• **INSTRUCTIONS FOR THE TASK**
All records below are to be repeated precisely, with nothing added.

• **AVAILABLE DATA**
╭──
{"compound": "calcium azide", "space_group": "Fddd", "method": "r²SCAN+rVV10", "density [g/cm³]": 2.28, "energy above competing phases [meV/atom]": 74, "cohesive energy [eV/atom]": 4.69, "experiment": "density = 2.2 g/cm³"}
{"compound": "CsSb2F7", "space_group": "P2", "system": "NSP calculation", "method": "DFT-r2SCAN", "density [g/cm³]": 3.91, "cohesive energy [eV/atom]": 3.79}
{"compound": "Y3Mg3RuCl", "space_group": "P4/nmm", "method": "r²SCAN+rVV10", "density [g/cm³]": 4.13, "energy above competing phases [meV/atom]": 67, "cohesive energy [eV/atom]": 3.88, "states at Fermi level [per eV per atom]": 0.42}
{"compound": "PtRhZrLi", "space_group": "F-43m", "method": "DFT-r2SCAN", "density [g/cm³]": 10.53, "cohesive energy [eV/atom]": 5.42, "states at Fermi level [per eV per atom]": 0.35}
{"compound": "GeF3", "space_group": "P21/c", "method": "DFT-r2SCAN", "density [g/cm³]": 3.65, "energy above competing phases [meV/atom]": 10, "cohesive energy [eV/atom]": 4.05}
{"compound": "MoNbPb2S4", "space_group": "P-6m2", "method": "vdW-DF3-opt2", "density [g/cm³]": 7.03, "energy above competing phases [meV/atom]": 54, "states at Fermi level [per eV per atom]": 0.48}
{"compound": "Zn2RhMn", "space_group": "Fm-3m", "method": "DFT-r2SCAN", "density [g/cm³]": 8.80, "energy above competing phases [meV/atom]": -4, "cohesive energy [eV/atom]": 3.28, "states at Fermi level [per eV per atom]": 0.28}
{"compound": "In3I2Cl", "space_group": "Cmcm", "method": "r²SCAN+rVV10", "density [g/cm³]": 5.27, "energy above competing phases [meV/atom]": 12, "cohesive energy [eV/atom]": 2.70}
{"compound": "C15 Cu2Mg", "method": "DFT-r2SCAN", "density [g/cm³]": 5.97, "energy above competing phases [meV/atom]": -56, "cohesive energy [eV/atom]": 3.29, "states at Fermi level [per eV per atom]": 0.39, "experiment": "density = 5.7924 g/cm³ (single crystal, 200 K)"}
{"compound": "IrInSn", "space_group": "F-43m", "method": "DFT-r2SCAN", "density [g/cm³]": 11.07, "energy above competing phases [meV/atom]": -2, "cohesive energy [eV/atom]": 4.55, "states at Fermi level [per eV per atom]": 0.50}
{"compound": "IrTe2", "space_group": "P-3m1", "method": "r²SCAN+D4", "density [g/cm³]": 10.14, "states at Fermi level [per eV per atom]": 0.57, "experiment": "density = 10.3 g/cm³ (X-ray density)"}
{"compound": "Li2SiB2O6", "space_group": "Fdd2", "method": "DFT-r2SCAN", "density [g/cm³]": 2.81, "energy above competing phases [meV/atom]": 33, "cohesive energy [eV/atom]": 6.05}
{"compound": "Mo6KS8", "space_group": "R-3", "method": "DFT-r2SCAN", "density [g/cm³]": 4.89, "cohesive energy [eV/atom]": 4.79, "states at Fermi level [per eV per atom]": 0.524}
{"compound": "ScGe2AsI2", "space_group": "P3m1", "method": "r²SCAN+rVV10", "density [g/cm³]": 4.87, "cohesive energy [eV/atom]": 3.70, "states at Fermi level [per eV per atom]": 0.01}
{"compound": "RhSr3Si", "space_group": "Amm2", "method": "DFT-r2SCAN", "density [g/cm³]": 3.96, "cohesive energy [eV/atom]": 3.51}
{"compound": "Ti2ScN2", "space_group": "Immm", "method": "DFT-r2SCAN", "density [g/cm³]": 4.54, "energy above competing phases [meV/atom]": 50, "cohesive energy [eV/atom]": 6.29, "states at Fermi level [per eV per atom]": 0.51}
{"compound": "Ho2CBi", "space_group": "P63/mmc", "method": "DFT-r2SCAN", "density [g/cm³]": 10.29, "energy above competing phases [meV/atom]": 28, "states at Fermi level [per eV per atom]": 0.26}
{"compound": "Nb4TaHf", "space_group": "P2/m", "method": "DFT-r2SCAN", "density [g/cm³]": 10.84, "energy above competing phases [meV/atom]": 31, "states at Fermi level [per eV per atom]": 1.26}
{"compound": "Na2PdS2", "space_group": "Cmc21", "method": "DFT-r2SCAN", "density [g/cm³]": 3.61, "cohesive energy [eV/atom]": 3.43}
{"compound": "Tl3Sr5", "space_group": "I4/mcm", "method": "DFT-r2SCAN", "density [g/cm³]": 5.55, "states at Fermi level [per eV per atom]": 0.91}
{"compound": "PdBaKH3", "space_group": "P63/mmc", "method": "DFT-PBE", "density [g/cm³]": 4.18, "energy above competing phases [meV/atom]": 53, "cohesive energy [eV/atom]": 2.58}
{"compound": "TiVOs2", "space_group": "Fm-3m", "method": "DFT-PBE", "density [g/cm³]": 13.95, "energy above competing phases [meV/atom]": 28, "cohesive energy [eV/atom]": 7.31, "states at Fermi level [per eV per atom]": 0.93}
{"compound": "Ti2MgNH", "space_group": "P3m1", "method": "DFT-r2SCAN", "density [g/cm³]": 3.77, "cohesive energy [eV/atom]": 4.51, "states at Fermi level [per eV per atom]": 0.501}
{"compound": "Zr4PSI4", "space_group": "P2/m", "method": "DFT (LDA)", "density [g/cm³]": 6.26, "states at Fermi level [per eV per atom]": 0.43}
{"compound": "PtGeS", "space_group": "P21/m", "method": "DFT-r2SCAN", "density [g/cm³]": 8.63, "cohesive energy [eV/atom]": 4.64, "states at Fermi level [per eV per atom]": 0.051}
{"compound": "Ba3Sr2In5Bi", "space_group": "P-6m2", "method": "DFT-r2SCAN", "density [g/cm³]": 5.82, "cohesive energy [eV/atom]": 2.84, "states at Fermi level [per eV per atom]": 0.12}
{"compound": "NbOBr2", "space_group": "C2", "method": "DFT-r2SCAN", "density [g/cm³]": 4.62, "energy above competing phases [meV/atom]": -46, "cohesive energy [eV/atom]": 4.76}
{"compound": "Bi2Sb2Te2S", "space_group": "R-3m", "method": "rev-vdW-DF2", "density [g/cm³]": 7.14, "energy above competing phases [meV/atom]": 5, "states at Fermi level [per eV per atom]": 0.02}
{"compound": "AlNaSiS4", "space_group": "I-4", "method": "DFT-r2SCAN", "density [g/cm³]": 2.08, "energy above competing phases [meV/atom]": 2, "cohesive energy [eV/atom]": 4.16}
{"compound": "Cu7Si3", "space_group": "Im-3m", "method": "DFT-r2SCAN", "density [g/cm³]": 6.63, "cohesive energy [eV/atom]": 3.99, "states at Fermi level [per eV per atom]": 0.225}
{"compound": "SnPtTh", "space_group": "P63mc", "method": "DFT-r2SCAN", "density [g/cm³]": 12.33, "cohesive energy [eV/atom]": 6.04, "states at Fermi level [per eV per atom]": 0.099}
{"compound": "Cu2Ba2I", "space_group": "P-6m2", "method": "DFT-r2SCAN", "density [g/cm³]": 5.35, "energy above competing phases [meV/atom]": -32, "cohesive energy [eV/atom]": 3.31, "states at Fermi level [per eV per atom]": 0.76}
╰──
• **EXERCISE RESULT**
{"compound": "calcium azide", "space_group": "Fddd", "method": "r²SCAN+rVV10", "density [g/cm³]": 2.28, "energy above competing phases [meV/atom]": 74, "cohesive energy [eV/atom]": 4.69, "experiment": "density = 2.2 g/cm³"}
{"compound": "CsSb2F7", "space_group": "P2", "system": "NSP calculation", "method": "DFT-r2SCAN", "density [g/cm³]": 3.91, "cohesive energy [eV/atom]": 3.79}
{"compound": "Y3Mg3RuCl", "space_group": "P4/nmm", "method": "r²SCAN+rVV10", "density [g/cm³]": 4.13, "energy above competing phases [meV/atom]": 67, "cohesive energy [eV/atom]": 3.88, "states at Fermi level [per eV per atom]": 0.42}
{"compound": "PtRhZrLi", "space_group": "F-43m", "method": "DFT-r2SCAN", "density [g/cm³]": 10.53, "cohesive energy [eV/atom]": 5.42, "states at Fermi level [per eV per atom]": 0.35}
{"compound": "GeF3", "space_group": "P21/c", "method": "DFT-r2SCAN", "density [g/cm³]": 3.65, "energy above competing phases [meV/atom]": 10, "cohesive energy [eV/atom]": 4.05}
{"compound": "MoNbPb2S4", "space_group": "P-6m2", "method": "vdW-DF3-opt2", "density [g/cm³]": 7.03, "energy above competing phases [meV/atom]": 54, "states at Fermi level [per eV per atom]": 0.48}
{"compound": "Zn2RhMn", "space_group": "Fm-3m", "method": "DFT-r2SCAN", "density [g/cm³]": 8.80, "energy above competing phases [meV/atom]": -4, "cohesive energy [eV/atom]": 3.28, "states at Fermi level [per eV per atom]": 0.28}
{"compound": "In3I2Cl", "space_group": "Cmcm", "method": "r²SCAN+rVV10", "density [g/cm³]": 5.27, "energy above competing phases [meV/atom]": 12, "cohesive energy [eV/atom]": 2.70}
{"compound": "C15 Cu2Mg", "method": "DFT-r2SCAN", "density [g/cm³]": 5.97, "energy above competing phases [meV/atom]": -56, "cohesive energy [eV/atom]": 3.29, "states at Fermi level [per eV per atom]": 0.39, "experiment": "density = 5.7924 g/cm³ (single crystal, 200 K)"}
{"compound": "IrInSn", "space_group": "F-43m", "method": "DFT-r2SCAN", "density [g/cm³]": 11.07, "energy above competing phases [meV/atom]": -2, "cohesive energy [eV/atom]": 4.55, "states at Fermi level [per eV per atom]": 0.50}
{"compound": "IrTe2", "space_group": "P-3m1", "method": "r²SCAN+D4", "density [g/cm³]": 10.14, "states at Fermi level [per eV per atom]": 0.57, "experiment": "density = 10.3 g/cm³ (X-ray density)"}
{"compound": "Li2SiB2O6", "space_group": "Fdd2", "method": "DFT-r2SCAN", "density [g/cm³]": 2.81, "energy above competing phases [meV/atom]": 33, "cohesive energy [eV/atom]": 6.05}
{"compound": "Mo6KS8", "space_group": "R-3", "method": "DFT-r2SCAN", "density [g/cm³]": 4.89, "cohesive energy [eV/atom]": 4.79, "states at Fermi level [per eV per atom]": 0.524}
{"compound": "ScGe2AsI2", "space_group": "P3m1", "method": "r²SCAN+rVV10", "density [g/cm³]": 4.87, "cohesive energy [eV/atom]": 3.70, "states at Fermi level [per eV per atom]": 0.01}
{"compound": "RhSr3Si", "space_group": "Amm2", "method": "DFT-r2SCAN", "density [g/cm³]": 3.96, "cohesive energy [eV/atom]": 3.51}
{"compound": "Ti2ScN2", "space_group": "Immm", "method": "DFT-r2SCAN", "density [g/cm³]": 4.54, "energy above competing phases [meV/atom]": 50, "cohesive energy [eV/atom]": 6.29, "states at Fermi level [per eV per atom]": 0.51}
{"compound": "Ho2CBi", "space_group": "P63/mmc", "method": "DFT-r2SCAN", "density [g/cm³]": 10.29, "energy above competing phases [meV/atom]": 28, "states at Fermi level [per eV per atom]": 0.26}
{"compound": "Nb4TaHf", "space_group": "P2/m", "method": "DFT-r2SCAN", "density [g/cm³]": 10.84, "energy above competing phases [meV/atom]": 31, "states at Fermi level [per eV per atom]": 1.26}
{"compound": "Na2PdS2", "space_group": "Cmc21", "method": "DFT-r2SCAN", "density [g/cm³]": 3.61, "cohesive energy [eV/atom]": 3.43}
{"compound": "Tl3Sr5", "space_group": "I4/mcm", "method": "DFT-r2SCAN", "density [g/cm³]": 5.55, "states at Fermi level [per eV per atom]": 0.91}
{"compound": "PdBaKH3", "space_group": "P63/mmc", "method": "DFT-PBE", "density [g/cm³]": 4.18, "energy above competing phases [meV/atom]": 53, "cohesive energy [eV/atom]": 2.58}
{"compound": "TiVOs2", "space_group": "Fm-3m", "method": "DFT-PBE", "density [g/cm³]": 13.95, "energy above competing phases [meV/atom]": 28, "cohesive energy [eV/atom]": 7.31, "states at Fermi level [per eV per atom]": 0.93}
{"compound": "Ti2MgNH", "space_group": "P3m1", "method": "DFT-r2SCAN", "density [g/cm³]": 3.77, "cohesive energy [eV/atom]": 4.51, "states at Fermi level [per eV per atom]": 0.501}
{"compound": "Zr4PSI4", "space_group": "P2/m", "method": "DFT (LDA)", "density [g/cm³]": 6.26, "states at Fermi level [per eV per atom]": 0.43}
{"compound": "PtGeS", "space_group": "P21/m", "method": "DFT-r2SCAN", "density [g/cm³]": 8.63, "cohesive energy [eV/atom]": 4.64, "states at Fermi level [per eV per atom]": 0.051}
{"compound": "Ba3Sr2In5Bi", "space_group": "P-6m2", "method": "DFT-r2SCAN", "density [g/cm³]": 5.82, "cohesive energy [eV/atom]": 2.84, "states at Fermi level [per eV per atom]": 0.12}
{"compound": "NbOBr2", "space_group": "C2", "method": "DFT-r2SCAN", "density [g/cm³]": 4.62, "energy above competing phases [meV/atom]": -46, "cohesive energy [eV/atom]": 4.76}
{"compound": "Bi2Sb2Te2S", "space_group": "R-3m", "method": "rev-vdW-DF2", "density [g/cm³]": 7.14, "energy above competing phases [meV/atom]": 5, "states at Fermi level [per eV per atom]": 0.02}
{"compound": "AlNaSiS4", "space_group": "I-4", "method": "DFT-r2SCAN", "density [g/cm³]": 2.08, "energy above competing phases [meV/atom]": 2, "cohesive energy [eV/atom]": 4.16}
{"compound": "Cu7Si3", "space_group": "Im-3m", "method": "DFT-r2SCAN", "density [g/cm³]": 6.63, "cohesive energy [eV/atom]": 3.99, "states at Fermi level [per eV per atom]": 0.225}
{"compound": "SnPtTh", "space_group": "P63mc", "method": "DFT-r2SCAN", "density [g/cm³]": 12.33, "cohesive energy [eV/atom]": 6.04, "states at Fermi level [per eV per atom]": 0.099}
{"compound": "Cu2Ba2I", "space_group": "P-6m2", "method": "DFT-r2SCAN", "density [g/cm³]": 5.35, "energy above competing phases [meV/atom]": -32, "cohesive energy [eV/atom]": 3.31, "states at Fermi level [per eV per atom]": 0.76}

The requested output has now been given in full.